The expected answer is the set of lines in the data below between the line holding "P-3m1 Ba(HS)₂: 0.30, -1.14, 22, 10.0" and the line holding "BeSb: 0.20, -0.03, 19.0, 53", inclusive, written out exactly.
==== Information given
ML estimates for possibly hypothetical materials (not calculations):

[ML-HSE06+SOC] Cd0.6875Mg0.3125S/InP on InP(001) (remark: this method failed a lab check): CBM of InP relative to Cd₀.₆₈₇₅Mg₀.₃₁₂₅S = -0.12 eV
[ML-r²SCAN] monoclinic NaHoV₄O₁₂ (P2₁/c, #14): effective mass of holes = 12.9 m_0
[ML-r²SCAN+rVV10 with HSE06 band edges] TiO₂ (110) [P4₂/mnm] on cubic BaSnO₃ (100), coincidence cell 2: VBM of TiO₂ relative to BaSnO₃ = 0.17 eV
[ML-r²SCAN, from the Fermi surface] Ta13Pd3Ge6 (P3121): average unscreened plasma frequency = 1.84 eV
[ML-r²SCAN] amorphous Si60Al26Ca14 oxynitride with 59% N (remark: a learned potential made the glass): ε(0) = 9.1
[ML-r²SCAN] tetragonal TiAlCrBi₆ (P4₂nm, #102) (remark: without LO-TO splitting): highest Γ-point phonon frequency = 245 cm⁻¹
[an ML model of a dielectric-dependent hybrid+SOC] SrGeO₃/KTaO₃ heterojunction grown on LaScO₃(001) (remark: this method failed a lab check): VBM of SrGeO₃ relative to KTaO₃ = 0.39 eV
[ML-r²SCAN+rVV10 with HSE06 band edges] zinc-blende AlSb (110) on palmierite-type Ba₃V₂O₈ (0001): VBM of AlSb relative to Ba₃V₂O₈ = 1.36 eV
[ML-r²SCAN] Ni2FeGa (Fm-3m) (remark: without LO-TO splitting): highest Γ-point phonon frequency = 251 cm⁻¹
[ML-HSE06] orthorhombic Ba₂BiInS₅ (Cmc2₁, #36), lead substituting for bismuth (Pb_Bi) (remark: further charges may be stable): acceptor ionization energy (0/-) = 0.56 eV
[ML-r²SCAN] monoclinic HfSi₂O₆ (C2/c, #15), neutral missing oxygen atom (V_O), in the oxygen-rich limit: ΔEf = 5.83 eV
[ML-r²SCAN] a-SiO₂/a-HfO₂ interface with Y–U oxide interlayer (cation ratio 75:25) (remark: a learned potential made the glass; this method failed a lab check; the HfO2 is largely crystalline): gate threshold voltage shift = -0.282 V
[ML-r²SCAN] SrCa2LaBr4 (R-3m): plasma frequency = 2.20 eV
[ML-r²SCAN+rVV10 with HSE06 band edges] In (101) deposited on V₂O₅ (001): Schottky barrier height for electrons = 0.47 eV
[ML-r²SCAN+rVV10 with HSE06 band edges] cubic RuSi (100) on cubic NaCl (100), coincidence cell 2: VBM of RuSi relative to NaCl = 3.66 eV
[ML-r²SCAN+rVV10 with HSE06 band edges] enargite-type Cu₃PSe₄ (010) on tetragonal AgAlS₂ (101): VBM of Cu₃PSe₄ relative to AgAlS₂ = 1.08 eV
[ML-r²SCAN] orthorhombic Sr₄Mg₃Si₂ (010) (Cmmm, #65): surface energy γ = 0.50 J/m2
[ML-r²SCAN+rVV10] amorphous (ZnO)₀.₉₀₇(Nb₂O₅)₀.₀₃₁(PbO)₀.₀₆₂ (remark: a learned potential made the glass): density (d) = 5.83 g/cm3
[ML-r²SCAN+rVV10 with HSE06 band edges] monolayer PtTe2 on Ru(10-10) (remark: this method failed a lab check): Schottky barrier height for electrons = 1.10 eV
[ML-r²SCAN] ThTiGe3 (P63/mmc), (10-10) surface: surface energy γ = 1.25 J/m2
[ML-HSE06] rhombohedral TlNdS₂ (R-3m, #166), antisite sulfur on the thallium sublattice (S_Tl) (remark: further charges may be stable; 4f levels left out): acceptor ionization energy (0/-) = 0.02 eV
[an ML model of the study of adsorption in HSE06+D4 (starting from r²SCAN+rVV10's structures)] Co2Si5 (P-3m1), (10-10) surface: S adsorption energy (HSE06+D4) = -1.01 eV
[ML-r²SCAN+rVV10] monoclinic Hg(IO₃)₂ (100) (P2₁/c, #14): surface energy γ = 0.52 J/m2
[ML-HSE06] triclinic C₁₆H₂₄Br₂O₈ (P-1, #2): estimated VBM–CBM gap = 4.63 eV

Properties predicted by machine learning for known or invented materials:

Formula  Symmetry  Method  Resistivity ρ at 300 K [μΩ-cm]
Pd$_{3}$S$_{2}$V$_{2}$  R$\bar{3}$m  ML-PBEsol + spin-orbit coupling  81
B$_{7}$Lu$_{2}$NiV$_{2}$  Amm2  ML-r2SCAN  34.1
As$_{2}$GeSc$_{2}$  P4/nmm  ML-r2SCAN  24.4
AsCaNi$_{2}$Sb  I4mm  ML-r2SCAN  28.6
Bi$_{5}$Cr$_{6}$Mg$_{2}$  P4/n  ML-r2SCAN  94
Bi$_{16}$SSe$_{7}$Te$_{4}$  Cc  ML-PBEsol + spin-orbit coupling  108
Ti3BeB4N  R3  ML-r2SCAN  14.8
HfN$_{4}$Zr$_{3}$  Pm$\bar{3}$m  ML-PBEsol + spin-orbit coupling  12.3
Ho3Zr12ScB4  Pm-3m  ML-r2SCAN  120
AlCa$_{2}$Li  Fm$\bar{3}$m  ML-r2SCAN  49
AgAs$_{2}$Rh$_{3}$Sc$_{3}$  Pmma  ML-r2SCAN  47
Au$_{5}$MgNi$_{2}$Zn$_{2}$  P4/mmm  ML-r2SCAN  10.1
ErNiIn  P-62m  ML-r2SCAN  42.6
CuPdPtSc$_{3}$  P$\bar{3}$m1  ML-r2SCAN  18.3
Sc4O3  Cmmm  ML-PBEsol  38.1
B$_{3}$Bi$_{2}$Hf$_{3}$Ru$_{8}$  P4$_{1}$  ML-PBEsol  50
========
==== Information given
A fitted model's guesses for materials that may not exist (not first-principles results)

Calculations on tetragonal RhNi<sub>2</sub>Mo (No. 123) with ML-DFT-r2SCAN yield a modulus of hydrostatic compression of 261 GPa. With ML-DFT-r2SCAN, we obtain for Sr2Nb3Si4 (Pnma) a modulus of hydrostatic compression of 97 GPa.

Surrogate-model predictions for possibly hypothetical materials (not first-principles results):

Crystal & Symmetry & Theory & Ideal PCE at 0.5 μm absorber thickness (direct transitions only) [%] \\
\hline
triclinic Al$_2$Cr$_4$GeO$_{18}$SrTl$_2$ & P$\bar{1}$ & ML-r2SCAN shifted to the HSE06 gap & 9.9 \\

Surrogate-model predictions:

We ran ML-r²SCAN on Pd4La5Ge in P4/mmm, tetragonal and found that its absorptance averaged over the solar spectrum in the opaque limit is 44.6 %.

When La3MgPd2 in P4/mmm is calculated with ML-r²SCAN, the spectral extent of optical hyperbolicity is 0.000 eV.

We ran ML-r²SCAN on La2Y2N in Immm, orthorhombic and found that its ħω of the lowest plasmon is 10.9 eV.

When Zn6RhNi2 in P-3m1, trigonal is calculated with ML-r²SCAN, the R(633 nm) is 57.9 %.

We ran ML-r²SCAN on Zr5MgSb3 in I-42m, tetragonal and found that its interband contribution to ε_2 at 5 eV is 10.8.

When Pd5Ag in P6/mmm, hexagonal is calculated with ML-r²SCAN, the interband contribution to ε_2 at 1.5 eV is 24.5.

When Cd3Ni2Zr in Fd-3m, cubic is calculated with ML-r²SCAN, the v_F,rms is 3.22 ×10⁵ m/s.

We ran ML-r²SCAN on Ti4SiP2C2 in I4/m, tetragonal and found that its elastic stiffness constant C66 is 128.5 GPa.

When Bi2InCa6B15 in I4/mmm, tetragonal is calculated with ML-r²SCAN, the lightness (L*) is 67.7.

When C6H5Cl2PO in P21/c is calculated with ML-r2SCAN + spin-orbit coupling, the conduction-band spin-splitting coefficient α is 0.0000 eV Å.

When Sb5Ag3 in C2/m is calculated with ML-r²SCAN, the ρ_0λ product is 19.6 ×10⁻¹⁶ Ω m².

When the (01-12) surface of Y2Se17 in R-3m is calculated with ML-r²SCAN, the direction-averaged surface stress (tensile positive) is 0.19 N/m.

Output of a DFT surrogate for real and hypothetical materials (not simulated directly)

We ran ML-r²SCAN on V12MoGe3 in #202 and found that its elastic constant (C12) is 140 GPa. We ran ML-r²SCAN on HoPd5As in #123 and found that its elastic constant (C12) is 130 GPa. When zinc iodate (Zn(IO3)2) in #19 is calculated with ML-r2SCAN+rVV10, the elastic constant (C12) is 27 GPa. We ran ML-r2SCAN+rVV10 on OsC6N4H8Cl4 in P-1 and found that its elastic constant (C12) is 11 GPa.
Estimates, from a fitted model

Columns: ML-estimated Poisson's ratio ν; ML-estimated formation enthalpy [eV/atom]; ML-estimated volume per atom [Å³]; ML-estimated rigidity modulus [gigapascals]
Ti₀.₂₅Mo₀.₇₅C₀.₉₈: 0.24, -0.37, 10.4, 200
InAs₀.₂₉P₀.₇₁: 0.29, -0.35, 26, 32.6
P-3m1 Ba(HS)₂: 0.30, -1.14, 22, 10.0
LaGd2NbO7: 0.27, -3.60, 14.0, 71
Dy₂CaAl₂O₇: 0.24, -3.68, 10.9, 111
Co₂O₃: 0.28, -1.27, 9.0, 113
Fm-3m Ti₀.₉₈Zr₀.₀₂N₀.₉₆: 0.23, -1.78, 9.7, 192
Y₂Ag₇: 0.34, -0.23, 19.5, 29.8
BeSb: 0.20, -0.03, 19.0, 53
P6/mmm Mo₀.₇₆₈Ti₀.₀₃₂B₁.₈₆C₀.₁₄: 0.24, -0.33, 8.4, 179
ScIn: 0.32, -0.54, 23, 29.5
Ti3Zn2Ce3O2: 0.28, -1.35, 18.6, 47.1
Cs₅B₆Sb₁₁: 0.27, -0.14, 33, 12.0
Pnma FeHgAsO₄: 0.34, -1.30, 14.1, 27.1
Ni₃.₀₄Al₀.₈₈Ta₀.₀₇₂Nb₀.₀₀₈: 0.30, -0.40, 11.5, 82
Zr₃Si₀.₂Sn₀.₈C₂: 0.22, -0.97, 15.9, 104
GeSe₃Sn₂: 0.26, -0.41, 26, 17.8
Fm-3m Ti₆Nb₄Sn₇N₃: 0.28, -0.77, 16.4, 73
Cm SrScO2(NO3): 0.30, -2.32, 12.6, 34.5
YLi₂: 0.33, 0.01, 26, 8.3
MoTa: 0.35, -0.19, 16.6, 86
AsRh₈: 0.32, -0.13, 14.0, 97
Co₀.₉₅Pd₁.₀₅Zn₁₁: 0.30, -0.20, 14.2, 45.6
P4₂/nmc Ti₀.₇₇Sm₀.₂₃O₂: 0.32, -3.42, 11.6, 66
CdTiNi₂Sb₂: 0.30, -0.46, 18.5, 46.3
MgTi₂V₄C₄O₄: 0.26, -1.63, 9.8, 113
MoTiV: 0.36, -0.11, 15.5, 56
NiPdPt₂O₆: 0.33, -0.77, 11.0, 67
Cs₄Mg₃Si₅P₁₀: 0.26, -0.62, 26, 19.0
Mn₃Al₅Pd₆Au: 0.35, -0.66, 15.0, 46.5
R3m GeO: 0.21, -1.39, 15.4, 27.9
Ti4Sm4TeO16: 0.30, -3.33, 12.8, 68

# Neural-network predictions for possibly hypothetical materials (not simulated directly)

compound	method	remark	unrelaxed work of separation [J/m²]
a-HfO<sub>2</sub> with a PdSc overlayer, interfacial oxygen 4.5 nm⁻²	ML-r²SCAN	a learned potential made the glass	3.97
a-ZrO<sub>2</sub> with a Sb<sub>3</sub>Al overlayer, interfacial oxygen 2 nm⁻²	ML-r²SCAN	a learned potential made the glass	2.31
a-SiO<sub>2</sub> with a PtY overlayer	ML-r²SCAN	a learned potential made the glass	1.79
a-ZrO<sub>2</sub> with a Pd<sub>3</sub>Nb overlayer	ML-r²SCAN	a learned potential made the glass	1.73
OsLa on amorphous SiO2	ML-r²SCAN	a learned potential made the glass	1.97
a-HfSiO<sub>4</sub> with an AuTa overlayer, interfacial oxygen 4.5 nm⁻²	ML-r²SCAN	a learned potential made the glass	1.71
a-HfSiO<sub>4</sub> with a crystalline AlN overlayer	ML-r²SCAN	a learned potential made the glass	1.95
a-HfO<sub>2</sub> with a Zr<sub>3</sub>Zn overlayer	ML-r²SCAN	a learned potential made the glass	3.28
========
Exercise response:
P-3m1 Ba(HS)₂: 0.30, -1.14, 22, 10.0
LaGd2NbO7: 0.27, -3.60, 14.0, 71
Dy₂CaAl₂O₇: 0.24, -3.68, 10.9, 111
Co₂O₃: 0.28, -1.27, 9.0, 113
Fm-3m Ti₀.₉₈Zr₀.₀₂N₀.₉₆: 0.23, -1.78, 9.7, 192
Y₂Ag₇: 0.34, -0.23, 19.5, 29.8
BeSb: 0.20, -0.03, 19.0, 53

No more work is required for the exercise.